**Work to complete**
Where the records appear below, transcribe them exactly, leaving none out.

**Input data**
1. ZrP₂S₆ [P4₂/m], N-for-S substitution: ML-r²SCAN with HSE06 band edges (remark: further charges may be stable) charge-state transition level (0/-1) referenced to the VBM 0.71 eV
2. GeSiSe₃ [C2/m], C-for-Se substitution: ML-HSE06 hybrid DFT (remark: further charges may be stable) charge-state transition level (0/-1) referenced to the VBM 0.45 eV
3. Ca₄MgSi₂N₆ [Fddd], Li-for-Mg substitution: ML-DD-RSH-CAM (remark: further charges may be stable) charge-state transition level (0/-1) referenced to the VBM 0.81 eV
4. LiNb3O8 [C2/c], Hf on Nb's site: ML-DD-RSH-CAM (remark: further charges may be stable) charge-state transition level (0/-1) referenced to the VBM 1.70 eV
5. BaSb2B2O7 [R32], C on Sb's site: ML-HSE06 hybrid DFT (remark: further charges may be stable) charge-state transition level (0/-1) referenced to the VBM 1.84 eV
6. zinc diphosphide [P1], C-for-P substitution: ML-r²SCAN with HSE06 band edges (remark: further charges may be stable) charge-state transition level (0/-1) referenced to the VBM 0.45 eV
7. KAl₄Ga₉SnSb₁₄ [P1̄], Al-site vacancy: ML-r²SCAN with HSE06 band edges (remark: further charges may be stable) charge-state transition level (0/-1) referenced to the VBM 0.01 eV
8. ordered Ga₀.₈₇₅Al₀.₁₂₅As [F4̄3m], C-for-As substitution: ML-HSE06 hybrid DFT (remark: further charges may be stable) charge-state transition level (0/-1) referenced to the VBM 0.04 eV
Values estimated by a neural network for known or invented materials (not simulated directly).

Within ML-r2SCAN+rVV10, C20H28NiS6 (P-1) is found to have an elastic shear modulus of 6.0 GPa.
Sc2Nb6W (P-1) was studied in ML-r2SCAN, where its elastic shear modulus equals 38.4 GPa.
Bi3SbS6 (R-3m) was studied in ML-r2SCAN+rVV10, where its elastic shear modulus equals 18.2 GPa.
Within ML-r2SCAN, ZnRhTe (P-3m1) is found to have an elastic shear modulus of 18.8 GPa.
AgBSe2 (C2) was studied in ML-r2SCAN+rVV10, where its elastic shear modulus equals 17.6 GPa.
V4Fe2CO (P-3m1) was studied in ML-r2SCAN, where its elastic shear modulus equals 110 GPa.
Within ML-r2SCAN, KNi8Be4P3 (P4/mmm) is found to have an elastic shear modulus of 48.6 GPa.
La2AlPd2 (R3) was studied in ML-r2SCAN, where its elastic shear modulus equals 19.6 GPa.
NaAgZrS3 (P21/m) was studied in ML-r2SCAN+rVV10, where its elastic shear modulus equals 19.0 GPa.
Within ML-r2SCAN+rVV10, Sr6HfSb3Au9 (Immm) is found to have an elastic shear modulus of 25.9 GPa.
MgMn16Ge (Cm) was studied in ML-r2SCAN, where its elastic shear modulus equals 48.0 GPa.
Ag2Be2Ni (I4/mmm) was studied in ML-r2SCAN, where its elastic shear modulus equals 50 GPa.
Within ML-r2SCAN, YInCo2 (P4/mmm) is found to have an elastic shear modulus of 55 GPa.
Sr2NiSi2 (C2/m) was studied in ML-r2SCAN, where its elastic shear modulus equals 26.6 GPa.
KLaCd2Te2S2 (C2/m) was studied in ML-r2SCAN+rVV10, where its elastic shear modulus equals 13.9 GPa.
Fe8Zn (I4/mmm) was studied in ML-r2SCAN, where its elastic shear modulus equals 60 GPa.
Ca12Mn7Mo2F44 (I4/m) was studied in ML-r2SCAN+U, where its elastic shear modulus equals 33.7 GPa.
YZnInSe3 (Cmcm) was studied in ML-r2SCAN+rVV10, where its elastic shear modulus equals 17.1 GPa.
Zr2PIr2Rh (Cmmm) was studied in ML-r2SCAN, where its elastic shear modulus equals 97 GPa.
Within ML-r2SCAN+rVV10, Fr2Te (P63/mmc) is found to have an elastic shear modulus of 5.6 GPa.
MnSe6F2 (P-1) was studied in ML-r2SCAN+rVV10, where its elastic shear modulus equals 12.0 GPa.
Within ML-r2SCAN+U, Mo6OF11 (C2) is found to have an elastic shear modulus of 18.5 GPa.
TiRuIr6 (Fm-3m) was studied in ML-r2SCAN, where its elastic shear modulus equals 227 GPa.
Mn14CuGa (P-6m2) was studied in ML-r2SCAN, where its elastic shear modulus equals 52 GPa.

**Written solution**
1. ZrP₂S₆ [P4₂/m], N-for-S substitution: ML-r²SCAN with HSE06 band edges (remark: further charges may be stable) charge-state transition level (0/-1) referenced to the VBM 0.71 eV
2. GeSiSe₃ [C2/m], C-for-Se substitution: ML-HSE06 hybrid DFT (remark: further charges may be stable) charge-state transition level (0/-1) referenced to the VBM 0.45 eV
3. Ca₄MgSi₂N₆ [Fddd], Li-for-Mg substitution: ML-DD-RSH-CAM (remark: further charges may be stable) charge-state transition level (0/-1) referenced to the VBM 0.81 eV
4. LiNb3O8 [C2/c], Hf on Nb's site: ML-DD-RSH-CAM (remark: further charges may be stable) charge-state transition level (0/-1) referenced to the VBM 1.70 eV
5. BaSb2B2O7 [R32], C on Sb's site: ML-HSE06 hybrid DFT (remark: further charges may be stable) charge-state transition level (0/-1) referenced to the VBM 1.84 eV
6. zinc diphosphide [P1], C-for-P substitution: ML-r²SCAN with HSE06 band edges (remark: further charges may be stable) charge-state transition level (0/-1) referenced to the VBM 0.45 eV
7. KAl₄Ga₉SnSb₁₄ [P1̄], Al-site vacancy: ML-r²SCAN with HSE06 band edges (remark: further charges may be stable) charge-state transition level (0/-1) referenced to the VBM 0.01 eV
8. ordered Ga₀.₈₇₅Al₀.₁₂₅As [F4̄3m], C-for-As substitution: ML-HSE06 hybrid DFT (remark: further charges may be stable) charge-state transition level (0/-1) referenced to the VBM 0.04 eV
Values estimated by a neural network for known or invented materials (not simulated directly).

Within ML-r2SCAN+rVV10, C20H28NiS6 (P-1) is found to have an elastic shear modulus of 6.0 GPa.
Sc2Nb6W (P-1) was studied in ML-r2SCAN, where its elastic shear modulus equals 38.4 GPa.
Bi3SbS6 (R-3m) was studied in ML-r2SCAN+rVV10, where its elastic shear modulus equals 18.2 GPa.
Within ML-r2SCAN, ZnRhTe (P-3m1) is found to have an elastic shear modulus of 18.8 GPa.
AgBSe2 (C2) was studied in ML-r2SCAN+rVV10, where its elastic shear modulus equals 17.6 GPa.
V4Fe2CO (P-3m1) was studied in ML-r2SCAN, where its elastic shear modulus equals 110 GPa.
Within ML-r2SCAN, KNi8Be4P3 (P4/mmm) is found to have an elastic shear modulus of 48.6 GPa.
La2AlPd2 (R3) was studied in ML-r2SCAN, where its elastic shear modulus equals 19.6 GPa.
NaAgZrS3 (P21/m) was studied in ML-r2SCAN+rVV10, where its elastic shear modulus equals 19.0 GPa.
Within ML-r2SCAN+rVV10, Sr6HfSb3Au9 (Immm) is found to have an elastic shear modulus of 25.9 GPa.
MgMn16Ge (Cm) was studied in ML-r2SCAN, where its elastic shear modulus equals 48.0 GPa.
Ag2Be2Ni (I4/mmm) was studied in ML-r2SCAN, where its elastic shear modulus equals 50 GPa.
Within ML-r2SCAN, YInCo2 (P4/mmm) is found to have an elastic shear modulus of 55 GPa.
Sr2NiSi2 (C2/m) was studied in ML-r2SCAN, where its elastic shear modulus equals 26.6 GPa.
KLaCd2Te2S2 (C2/m) was studied in ML-r2SCAN+rVV10, where its elastic shear modulus equals 13.9 GPa.
Fe8Zn (I4/mmm) was studied in ML-r2SCAN, where its elastic shear modulus equals 60 GPa.
Ca12Mn7Mo2F44 (I4/m) was studied in ML-r2SCAN+U, where its elastic shear modulus equals 33.7 GPa.
YZnInSe3 (Cmcm) was studied in ML-r2SCAN+rVV10, where its elastic shear modulus equals 17.1 GPa.
Zr2PIr2Rh (Cmmm) was studied in ML-r2SCAN, where its elastic shear modulus equals 97 GPa.
Within ML-r2SCAN+rVV10, Fr2Te (P63/mmc) is found to have an elastic shear modulus of 5.6 GPa.
MnSe6F2 (P-1) was studied in ML-r2SCAN+rVV10, where its elastic shear modulus equals 12.0 GPa.
Within ML-r2SCAN+U, Mo6OF11 (C2) is found to have an elastic shear modulus of 18.5 GPa.
TiRuIr6 (Fm-3m) was studied in ML-r2SCAN, where its elastic shear modulus equals 227 GPa.
Mn14CuGa (P-6m2) was studied in ML-r2SCAN, where its elastic shear modulus equals 52 GPa.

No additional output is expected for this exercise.